## Brief
Starting at the line that holds "HISS predicts that a Ge" and stopping at the line that holds "Simulation summary", restate the records below word for word, with both of those lines included.

## Data for analysis
Calculated properties

[DFT (LDA)] NaKRbAs [F-43m]: volume per atom = 27.5 A^3/atom
[DFT-PBEsol] AgAuZr2 [P4mm]: resistivity ρ at 300 K = 14.9 micro-ohm cm
[DFT (r2SCAN)] AuIn3O6 [P-1]: density ρ = 8.563 g/cm³, mean distance to the closest neighbouring atom = 2.070 Å, cell length a = 3.349 Å, cell length b = 5.414 Å, c = 6.964 Å, average bond length from In to its 6 closest atoms = 2.217 Å
[optB88-vdW] ZnGe2 [Fm-3m]: ΔH_f = 0.23 eV/atom
[DFT (LDA)] ZnSn4Se5 [I4]: ΔH_f = -0.41 eV/atom
[BEEF-vdW] AlCoBa2 [R3m]: mean density of states in a window of roughly ±0.2 eV centred on E_F = 1.204 states/eV per atom, avg. Fermi velocity v_F = 2.060 10⁵ m/s
[MACE-MPA-0 (machine-learned potential)] Ag4NaBr5 [I4/mmm], (001) in-plane biaxial strain of -0.8% (remark: without LO-TO splitting): highest optical phonon frequency at Γ = 156 cm^-1
[DFT (r2SCAN)] Pt2PdCs2Se4 [Fmmm]: density ρ = 6.668 g/cm³, mean distance to the closest neighbouring atom = 2.750 Å, cell length a = 6.728 Å, cell length b = 11.16 Å, c = 14.30 Å, average bond length from Pt to its 4 closest atoms = 2.473 Å
[optB88-vdW] Mo2Nb2Se5Te3 [P3m1]: total magnetic moment per atom = 0.05 μB per atom
[HISS] Sn2AuInNi2 [P-4m2]: mean density of states in a window of roughly ±0.2 eV centred on E_F = 0.352 states/eV per atom
[r²SCAN+SOC] Cu2Ru [Cmcm]: mean density of states in a window of roughly ±0.4 eV centred on E_F = 0.939 states/eV per atom
[r²SCAN+D3(BJ)] ZrYC2 [P4/mmm], lattice fixed to that of YZrN2: mean density of states in a window of roughly ±0.2 eV centred on E_F = 0.385 states/eV per atom, avg. Fermi velocity v_F = 6.764 10⁵ m/s, ħω_p (directional average) = 6.180 eV, in-plane Drude plasma frequency = 6.222 eV, ħω_p,c = 6.094 eV, directionally averaged resistivity–mean free path product = 9.286 10⁻¹⁶ Ω m²
[vdW-DF3-opt2] WSiC2 [Pmc2_1], lattice fixed to that of TiSiC2: mean density of states in a window of roughly ±0.2 eV centred on E_F = 0.340 states/eV per atom
[DFT (r2SCAN)] zinc metavanadate [Amm2], 2 GPa: ⟨ε_∞⟩ = 3.847, mean long-wavelength refractive index = 1.962
[PET-OMat-S (machine-learned potential)] ZnCs2GeTe4 [I-42m]: B_0 = 15 GPa
[optB86b-vdW] ReMo2SSe5 [Cm]: mean density of states in a window of roughly ±0.2 eV centred on E_F = 0.530 states/eV per atom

First-principles data

| Crystal | Case | Theory | Remark | net Bader charge of the lanthanum atom under attack [e] | Partial charge (Bader) on the leaving O [e] | Bader charge of the oxygen from the molecule [e] | Bader charge of the transferred hydrogen [e] |
|---|---|---|---|---|---|---|---|
| glassy La2Si2O7 | reaction La-O + H2O → La-OH + H-O of one molecule with one La-O bond, at one 2.75 Å bond picked for a low transition state, with the attacked La bonded to 8 O, and the leaving O to 1 Si and 2 La at angles of 92° and 98° to the bond, at the transition state | r2SCAN+rVV10 | a learned potential made the glass; other bonds change too; the attacked bond doesn't fully break; the product is barely a minimum | 2.22 | -1.52 | -1.32 | 0.62 |
| glassy LaAlO3 | reaction La-O + H2O → La-OH + H-O of one molecule with one La-O bond, at one 2.5 Å bond picked for a low transition state, with the attacked La bonded to 6 O, and the leaving O to 1 Al and 3 La at angles of 91°, 111° and 141° to the bond, in the product | r2SCAN+rVV10 | a learned potential made the glass; other bonds change too; the attacked bond doesn't fully break | 2.18 | -1.35 | -1.36 | 0.61 |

HISS predicts that a Ge dangling bond (backed by three Si) with added H near the interface of SiO2 on relaxed Si0.75Ge0.25(001) (0.6 Å into the Si0.75Ge0.25 from interface 2) (remark: one site in one model; shallow levels aren't counted; a lower structure may be missing) has a charge state stable throughout the band gap of Si0.75Ge0.25 of 0.00 e.

HISS predicts that a Si dangling bond (backed by two Ge and one O) with added OH near the interface of HfO2/SiO2 on Si0.75Ge0.25(001) strained to Si (0.4 Å into the Si0.75Ge0.25 from interface 4, the lower (001) face of Si0.75Ge0.25 against SiO2) (remark: one site in one model; shallow levels aren't counted; a lower structure may be missing) has a charge state stable throughout the band gap of Si0.75Ge0.25 of 0.00 e.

First-principles data

At the r²SCAN level, a Ga atom (bonded to 5 O; 3.35 Å from the defect) at an O vacancy holding one H (charge +1; as H on metal; the missing O was bonded to 3 Ga; nearest metals Ga at 1.7 Å, Ga at 2.0 Å, Ga at 2.0 Å, Ga at 2.9 Å and Ga at 3.1 Å) in Ga2O3 in the amorphous phase (remark: such values missed their lab check; a learned potential made the glass) shows a NQCC C_Q for Ga-71 of 21.1 MHz and a quadrupole asymmetry parameter η of 0.45.
At the LAK on r2SCAN geometries level, a Ga atom (with a share of the trapped electrons; neighbours O at 1.84, 1.84 and 1.95 Å; nearest metal In at 2.68 Å; 1.63 Å from the defect) at an O vacancy (charge 0; the missing O was bonded to 1 In and 2 Ga; nearest metals In at 1.6 Å, Ga at 1.6 Å, Ga at 2.5 Å, Ga at 3.3 Å and Ga at 3.6 Å) in a-InGaZnO4 (low density, 4.75 g/cc) (remark: such values missed their lab check; a learned potential made the glass; includes a lasting rearrangement of the glass) shows a NQCC C_Q for Ga-71 of 16.4 MHz and a quadrupole asymmetry parameter η of 0.20.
Simulation summary

crystal, symmetry, system, method, result
CrGe15Se8Te8, No. 1, -, r2SCAN, bulk modulus 28 GPa
delafossite CuLaO2, -, (01-12) face, r²SCAN+rVV10, ionization energy 4.14 eV
Ca47MoO16Sn16, No. 139, -, r2SCAN, bulk modulus 61 GPa
orthorhombic perovskite samarium scandate, -, -, r2SCAN, bulk modulus 177 GPa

Computed values

LDA predicts that Pb incorporated on the Al sublattice (Pb$_{\mathrm{Al}}$) (next to 8 Al and 4 Cu) in Al$_7$Cu (Cm) (1-in-42 replacement) (remark: doubtful: it includes the strain energy of another functional's geometry) has a substitution energy of 1.33 eV.

SevenNet-l3i5 (machine-learned potential) predicts that Ge incorporated on the Al sublattice (Ge$_{\mathrm{Al}}$) (next to 4 Al, 4 Nb and 4 Ti) in Al$_3$MoNbTi$_3$ (P4mm) (1-in-12 replacement) (remark: doubtful: it relaxed to a cell whose proportions differ from the given one's by over 8%) has a substitution energy of -0.37 eV.

OFR2 predicts that C substituting for B in Pd13B2 (P-1) (1 in 4) (remark: doubtful: it includes the strain energy of another functional's geometry) has a substitution energy of 1.48 eV.

GGA-PBEsol gives Ti incorporated on the Y sublattice (Ti$_{\mathrm{Y}}$) (site 1 of 2) in N$_7$Sc$_4$Y$_3$ (R$\bar{3}$m) (1-in-9 replacement) (remark: doubtful: it relaxed to a cell whose proportions differ from the given one's by over 8%) a substitution energy of -0.20 eV.

HSE gives Ti substituting for Al (site 9 of 9) in InAl9Sb10 (P1) (1 in 18) a substitution energy of 0.79 eV.

r²SCAN gives Ge substituting for Al (site 2 of 3) in Ga2Al3N2P3 (P1) (1 in 9) a substitution energy of 2.38 eV.

GGA-PBEsol gives Pb incorporated on the In sublattice (Pb$_{\mathrm{In}}$) in BaHInSn (P3m1) (1-in-9 replacement) (remark: doubtful) a substitution energy of 0.87 eV.

r2SCAN+rVV10 predicts that Lu incorporated on the Sc sublattice (Lu$_{\mathrm{Sc}}$) in strontium scandate (Cmcm) (1-in-12 replacement) has a substitution energy of 0.17 eV.

r2SCAN+rVV10 gives Al incorporated on the Co sublattice (Al$_{\mathrm{Co}}$) in CaCoGa$_4$ (P2$_1$/m) (1-in-4 replacement) a substitution energy of 0.41 eV.

HSE gives Ga incorporated on the Au sublattice (Ga$_{\mathrm{Au}}$) in AuBa$_2$Zn$_3$ (Fmmm) (1-in-4 replacement) (remark: doubtful) a substitution energy of 0.53 eV.

HSE predicts that Bi incorporated on the Ge sublattice (Bi$_{\mathrm{Ge}}$) (site 3 of 6) in CGe$_6$Si$_3$ (Cm) (1-in-18 replacement) has a substitution energy of 1.96 eV.

r2SCAN+SOC gives W incorporated on the Mo sublattice (W$_{\mathrm{Mo}}$) (site 1 of 3) in Mo$_3$S$_3$Te$_5$V (P1) (1-in-6 replacement) (remark: doubtful: it includes the strain energy of another functional's geometry) a substitution energy of 0.50 eV.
According to HSE06, MoCo2Pt (I-4m2, #119) has a magnetic moment per atom of 0.81 μB/atom.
PBEsol run on Hf1 Pt1 S2 Se2 (space group No. 6), freestanding sheet, layer number N = 1 finished: effective mass of electrons = 0.42 m_e
PBE+D3(BJ) run on In2 S1 Se1 (space group No. 12) finished: effective mass of electrons = 0.24 m_e
RPBE run on Hg1 Mg2 Te4 Zn1 (space group No. 160) finished: effective mass of electrons = 0.10 m_e
r2SCAN run on Ba2 Ge1 O6 Si1 (space group No. 4) finished: effective mass of electrons = 0.45 m_e
PBEsol run on Cd1 Mg2 S1 Se5 Zn3 (space group No. 156) finished: effective mass of electrons = 0.13 m_e
r2SCAN+D3(BJ) run on Al8 As1 P3 Sb4 (space group No. 119) finished: effective mass of electrons = 0.24 m_e
PBE run on Hf3 O8 Zr1 (space group No. 21) finished: effective mass of electrons = 0.65 m_e
r2SCAN+rVV10 run on Ag2 Bi1 Cs4 Sb1 (space group No. 38) finished: effective mass of electrons = 0.23 m_e
rev-vdW-DF2 run on In1 S1 (space group No. 194), freestanding sheet, 2 ML finished: effective mass of electrons = 0.21 m_e
PBE+D3(BJ) run on Bi1 S1 Sb1 Te2 (space group No. 160) finished: effective mass of electrons = 0.22 m_e
r2SCAN run on Cl6 La1 Y1 (space group No. 174) finished: effective mass of electrons = 2.51 m_e
AM05 run on As2 Cd1 K1 Y1 (space group No. 36) finished: effective mass of electrons = 0.34 m_e
PBE+D3 run on Cd2 Se3 Te1 Zn2 (space group No. 8) finished: effective mass of electrons = 0.07 m_e
PBE run on Lu1 Ni3 Sb3 Y2 (space group No. 156) (remark: doubtful: the gap is so narrow that the bands may be inverted) finished: effective mass of electrons = 0.75 m_e
r2SCAN+D4 run on H4 Li1 Na3 (space group No. 221) finished: effective mass of electrons = 0.62 m_e
PBEsol run on Ga1 In1 O3 (space group No. 161) finished: effective mass of electrons = 0.16 m_e
WC run on Li8 S3 Se1 (space group No. 221) finished: effective mass of electrons = 0.36 m_e
r2SCAN+rVV10 run on α-MoO3 (space group Pnma), sheet, 1 layer finished: effective mass of electrons = 0.64 m_e
PBE run on Cd1 Mg3 O5 Zn1 (space group No. 8) finished: effective mass of electrons = 0.28 m_e
PBEsol run on Al1 Cu2 In1 O4 (space group No. 164) finished: effective mass of electrons = 0.54 m_e
r2SCAN+rVV10 run on WSSe (space group Imm2) (remark: doubtful) finished: effective mass of electrons = 0.46 m_e
PBEsol run on S2 Sn1 (space group No. 43) finished: effective mass of electrons = 0.29 m_e
TPSS run on Al2AsSb (space group R3m) finished: effective mass of electrons = 0.11 m_e
r2SCAN run on Ge2 Se1 Sn2 Te3 (space group No. 8) (remark: doubtful) finished: effective mass of electrons = 0.24 m_e
r2SCAN run on CsRbPdBr5Cl (space group Imm2) (remark: doubtful) finished: effective mass of electrons = 0.59 m_e
mBJ run on Al1 As2 Ga2 In1 Sb2 (space group No. 6) finished: effective mass of electrons = 0.12 m_e
PBEsol run on Ga3 In1 N4 (space group No. 8) finished: effective mass of electrons = 0.12 m_e
AM05 run on C4 Si3 Ti1 (space group No. 156) finished: effective mass of electrons = 1.02 m_e
PBE+D3 run on Bi1 Sb1 Te3 (space group No. 10), freestanding sheet, 2 ML finished: effective mass of electrons = 0.09 m_e
PBEsol run on Ga1 O3 Y1 (space group No. 161) finished: effective mass of electrons = 0.43 m_e
PBE+D3 run on Ga1 In1 S1 Se1 (space group No. 160), freestanding sheet, layer number N = 1 finished: effective mass of electrons = 0.17 m_e
PBEsol run on N2 Nb1 Ta1 (space group No. 7) (remark: doubtful) finished: effective mass of electrons = 0.50 m_e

## Response box
HISS predicts that a Ge dangling bond (backed by three Si) with added H near the interface of SiO2 on relaxed Si0.75Ge0.25(001) (0.6 Å into the Si0.75Ge0.25 from interface 2) (remark: one site in one model; shallow levels aren't counted; a lower structure may be missing) has a charge state stable throughout the band gap of Si0.75Ge0.25 of 0.00 e.

HISS predicts that a Si dangling bond (backed by two Ge and one O) with added OH near the interface of HfO2/SiO2 on Si0.75Ge0.25(001) strained to Si (0.4 Å into the Si0.75Ge0.25 from interface 4, the lower (001) face of Si0.75Ge0.25 against SiO2) (remark: one site in one model; shallow levels aren't counted; a lower structure may be missing) has a charge state stable throughout the band gap of Si0.75Ge0.25 of 0.00 e.

First-principles data

At the r²SCAN level, a Ga atom (bonded to 5 O; 3.35 Å from the defect) at an O vacancy holding one H (charge +1; as H on metal; the missing O was bonded to 3 Ga; nearest metals Ga at 1.7 Å, Ga at 2.0 Å, Ga at 2.0 Å, Ga at 2.9 Å and Ga at 3.1 Å) in Ga2O3 in the amorphous phase (remark: such values missed their lab check; a learned potential made the glass) shows a NQCC C_Q for Ga-71 of 21.1 MHz and a quadrupole asymmetry parameter η of 0.45.
At the LAK on r2SCAN geometries level, a Ga atom (with a share of the trapped electrons; neighbours O at 1.84, 1.84 and 1.95 Å; nearest metal In at 2.68 Å; 1.63 Å from the defect) at an O vacancy (charge 0; the missing O was bonded to 1 In and 2 Ga; nearest metals In at 1.6 Å, Ga at 1.6 Å, Ga at 2.5 Å, Ga at 3.3 Å and Ga at 3.6 Å) in a-InGaZnO4 (low density, 4.75 g/cc) (remark: such values missed their lab check; a learned potential made the glass; includes a lasting rearrangement of the glass) shows a NQCC C_Q for Ga-71 of 16.4 MHz and a quadrupole asymmetry parameter η of 0.20.
Simulation summary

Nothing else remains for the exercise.